> [Exercise requirements]: Please return, with no alterations, the lines below from the very first through the one that contains "Ir) -2.01 eV |".

** Opening Exercise material block **

| crystal | symmetry | system | functional | remark | result |
|---|---|---|---|---|---|
| copper dialuminide (CuAl₂) | I4/mcm | iridium on the copper site, chemical-potential range limited by precipitation of the pure elements or by vacancies forming spontaneously, without other compounds as competing phases | RPBE on r²SCAN geometries | not checked against measurements | solution energy (Cu-rich, Ir from bulk Ir) -1.55 eV; solution energy (Al-rich, Ir from bulk Ir) -2.01 eV |
| alpha-Al2O3 | R-3c | C on O's site, charge +3, spin 1/2, about C1 symmetry, nucleus: Al with 5 O at 1.85 to 1.97 Å and 1 C at 2.18 Å, 2.18 Å from the atom with the most spin | PBEsol on HSE06 geometries | - | quadrupole coupling eQVzz/h of ²⁷Al 5.03 MHz; net spin on the atom (in its Voronoi cell) 0.032 electrons |
| Hf₀.₅Zr₀.₅O₂:Ti (Pca2₁, Ti on 6.25% of cation sites) | - | coherently strained (001) film, 0% biaxial, disorder represented by one Hf₁₅Zr₁₅Ti₂O₆₄ quasirandom cell, single ferroelectric domain, 1-axis long, 3-axis parallel to the fluorite-referenced polarization | r²SCAN+rVV10 | not checked against measurements | piezoelectric constant d33,f of a clamped film (along its normal) -4.77 pm/V |
| CH₃F adsorbed on the Al/Ni-terminated NiAl(110) surface | - | - | detailed balance with unit sticking on rev-vdW-DF2 | this method missed its lab check on binding energies | log10 of the desorption rate constant in s⁻¹ (200 °C) 12.4; log10 of the desorption rate constant in s⁻¹ (300 °C) 12.6; log10 of the desorption rate constant in s⁻¹ (400 °C) 12.8 |
| zinc-blende Si₀.₅Ge₀.₅ | F-43m | zirconium on the silicon site, chemically ordered alloy, most stable configuration at every charge state | DD-r²SCAN | not checked against measurements | relaxation volume (charge 0) 8.2 Å³; slope of the formation energy with tensile biaxial strain in the (001) plane (charge 0) -57 meV/%; slope of the formation energy with tensile strain under uniaxial stress along [110] (charge 0, minimum over orientations) -86 meV/%; slope of the formation energy with tensile strain under uniaxial stress along [110] (charge 0, maximum over orientations) 30 meV/% |
| near-interface H-decorated C_Si defect in the polar-face SiO₂/4H-SiC stack | - | in the 4H-SiC, 0.8 Å away from interface 1 with SiO₂, Si face (0001) | r²SCAN | one site in one model; includes a wider rearrangement of the stack; its depth differs with its charge; the passivant doesn't stay bonded at the defect; not checked against measurements | binding energy (positive if bound) relative to a free H atom (charge +1 before and after) 3.68 eV |
| clean Si(100)-p(2×2) with buckled dimers | - | C atom (in C8H24N4Ta; bonded to 3 H and N; one of 8 alike) of reacted Ta(NMe2)5 (split into C6H18N3Ta (on Si) and 2 × C2H6N (on Si)), at a coverage of 0.85/nm² | r²SCAN ΔSCF on r²SCAN+rVV10 geometries | not checked against measurements; other products may be lower | core-level C 1s binding-energy shift (relative to C bonded to 3 H and N in gaseous Ta(NMe2)5) 0.72 eV; initial-state part of the C 1s shift (relative to C bonded to 3 H and N in gaseous Ta(NMe2)5) 2.25 eV; final-state (screening) part of the C 1s shift (relative to C bonded to 3 H and N in gaseous Ta(NMe2)5) -1.53 eV |
| gaseous AuBr3⁺ | - | rearranged, cation of: gold tribromide | ωB97M-V//ωB97X-D3(BJ) | - | ground-state spin multiplicity 2 |
| CoSi2 | Fm-3m | W migration by the vacancy mechanism, on Co's site, paired with a vacancy of Co, rich limits set by the pure elements or spontaneous vacancies, ignoring other compounds | optB86b-vdW on r²SCAN geometries | the same calculation in r2SCAN missed its lab check; an upper bound; a lower path may be missing; diffusion in real samples may be far faster | activation energy of diffusion with equilibrium vacancies (Co-rich) 3.60 eV; activation energy of diffusion with equilibrium vacancies (Si-rich) 2.26 eV |
| gaseous B(NMe2) | - | name: (dimethylamido)boron | binary-encounter-Bethe (BEB) theory on Hartree-Fock orbitals with an ωB97M-V threshold | not checked against measurements | total electron-impact ionization cross section at 70 eV 9.38 Å²; total electron-impact ionization cross section at 100 eV 9.11 Å²; total electron-impact ionization cross section at 200 eV 7.20 Å²; total electron-impact ionization cross section at 500 eV 4.21 Å²; total electron-impact ionization cross section at 1000 eV 2.55 Å² |
| dissociation of adsorbed CCHCH₂CHCCH₂CH₂CHO into adsorbed CCHCH₂CCCH₂CH₂CHO and H on Ru(0001) | - | - | harmonic transition-state theory on RPBE//rev-vdW-DF2 | - | log10 of the forward rate constant in s⁻¹ (200 °C) 13.0; log10 of the forward rate constant in s⁻¹ (300 °C) 13.1; log10 of the forward rate constant in s⁻¹ (400 °C) 13.1; log10 of the backward rate constant in s⁻¹ (300 °C, per site at unit coverages) 6.2 |
| amorphous SiCN:H with a hydrogen content of 39 at.% (simulation cell Si₃₆N₂₂C₂₈H₅₄) | - | reaction Si-C + H2 → Si-H + H-C of one molecule with one Si-C bond, at one 1.89 Å bond picked as typical, with the attacked Si bonded to 1 N and 3 C, and the leaving C to 4 Si at angles of 89°, 104° and 132° to the bond, in the product | r²SCAN+rVV10 | the glass is a bond-switching model | Bader charge of the attacked Si 2.69 e; Bader charge of the leaving C -2.19 e; Bader charge of the molecule's attacking H -0.68 e; Bader charge of the transferred H 0.04 e |
| the reaction Al(CH3CH(CH2)CH3)I* → AlI* + CH3CH(CH2)CH3* on Al/Sc-terminated Al3Sc(111) | - | - | harmonic transition-state theory on optB88-vdW//rev-vdW-DF2 | the same calculation in rev-vdW-DF2 missed its lab check on barriers | log10 of the forward rate constant in s⁻¹ (200 °C) -0.3; log10 of the forward rate constant in s⁻¹ (300 °C) 1.9; log10 of the forward rate constant in s⁻¹ (400 °C) 3.5; log10 of the backward rate constant in s⁻¹ (300 °C, per site at unit coverages) 6.5 |
| N on O's site in amorphous In-Ga oxide (In:Ga = 2:1) | - | at an O site originally bonded to Ga at 1.90 Å, In at 2.14 Å, In at 2.20 Å, In at 2.43 Å | HISS | a learned potential made the glass; not checked against measurements, and a related check on crystals missed; a single hole may be bound too weakly; one site in one model | transition level below conduction band (+1/0) 1.05 eV; transition level below conduction band (0/-1) 1.06 eV; transition level above valence band (+1/0) 2.35 eV; transition level above valence band (0/-1) 2.34 eV |
| interstitial H near the interface of amorphous SiO2 on amorphous InGaZnO4 (model 2) | - | 3.1 Å into the amorphous InGaZnO4 from interface 1, bonded to 1 O at charge +1, bonded to 1 Zn at charge -1 | r²SCAN | one site in one model; one charge is only metastable; its depth differs with its charge; the same calculation in HSE06 missed its lab check | transition level above valence band of amorphous InGaZnO4 (+1/-1) 2.57 eV |
| wurtzite AlN with Y on 8.33% of the cation sites | - | (0001) film at +3% biaxial strain, one quasi-random Al44Y4N48 cell | r²SCAN | the same calculation in r2SCAN+rVV10 missed its lab check | electromechanical coupling kt² 16.7 % |
| the reaction Ti(CH3CH(CH3)O)2(NH3)* → Ti(CH3CH(CH3)O)(NH3)* + CH3CH(CH3)O* on N/Ti-terminated TiN(100) | - | - | r²SCAN+rVV10//rev-vdW-DF2 | this method puts whole depositions too far uphill | reaction energy (each species adsorbed separately) 1.49 eV |
| pair of neutral Tc and Ru atoms in vacuum | - | lowest electronic state found, relative to the separated-atom limit | scalar-relativistic LDA | not checked against measurements | interaction energy (0.7 Å apart) 905.6 eV; interaction energy (0.8 Å apart) 525.1 eV; interaction energy (0.9 Å apart) 303.4 eV; interaction energy (1 Å apart) 177.1 eV; interaction energy (1.1 Å apart) 103.2 eV; interaction energy (1.2 Å apart) 58.66 eV |
| antipolar o-ZrO₂ (Pbca) with Si substituted at 6.25% of the cation sites | - | on a (111) polar-phase template at -1% epitaxial strain, in its own energetically favored orientation, one Zr₃₀Si₂O₆₄ quasirandom configuration | PBEsol | not checked against measurements | energy relative to the polar Pca21 film 14.5 meV per formula unit |
| amorphous InGaZnO4 of low density (5.53 g/cm³) | - | In atom (bonded to 5 O; 2.63 Å from the defect) at interstitial H (charge +1; as a hydroxyl; nearest metals Zn at 2.5 Å, In at 2.6 Å, In at 2.6 Å, In at 2.7 Å and Ga at 2.9 Å) | r²SCAN | such values missed their lab check, which had only other elements; a learned potential made the glass | quadrupole coupling C_Q of ¹¹⁵In 343 MHz; field-gradient asymmetry η 0.60 |
| an extra Rh atom in organosilicate glass (SiCOH) with one methyl group to each Si | - | mean over cells' lowest sites | DD-PBE0 on r²SCAN geometries | not checked against measurements; the glass is a bond-switching model | transition level above valence band (0/-1) 7.07 eV |
| B interstitial in a-Ta₃₆Si₁₄N₅₀ | - | atom relaxed after insertion at the largest voids, unweighted mean over sites | RPBE on r²SCAN geometries | the same calculation in r2SCAN missed its lab check; a learned potential made the glass; the glass settled further at some sites; single hops understate the barrier to diffusion | barrier of the easiest single hop 1.36 eV; solution energy at the easiest hop's saddle (against bulk B) 1.40 eV |
| gaseous MoI4 | - | - | ωB97M(2)//PBE0-D3(BJ) | - | energy of the broken-symmetry singlet relative to the triplet 27.2 kJ/mol |
| gas-phase reaction BF3(NH2Me) → BF3 + MeNH2 | - | - | a collision-limit estimate on PBE0-D3(BJ) | not checked against measurements | log10 of an upper bound on the high-pressure rate constant in s⁻¹ (200 °C) 6.3; log10 of an upper bound on the high-pressure rate constant in s⁻¹ (300 °C) 8.4; log10 of an upper bound on the high-pressure rate constant in s⁻¹ (400 °C) 9.8 |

** Closing Exercise material block **

> [Exercise output]:
| crystal | symmetry | system | functional | remark | result |
|---|---|---|---|---|---|
| copper dialuminide (CuAl₂) | I4/mcm | iridium on the copper site, chemical-potential range limited by precipitation of the pure elements or by vacancies forming spontaneously, without other compounds as competing phases | RPBE on r²SCAN geometries | not checked against measurements | solution energy (Cu-rich, Ir from bulk Ir) -1.55 eV; solution energy (Al-rich, Ir from bulk Ir) -2.01 eV |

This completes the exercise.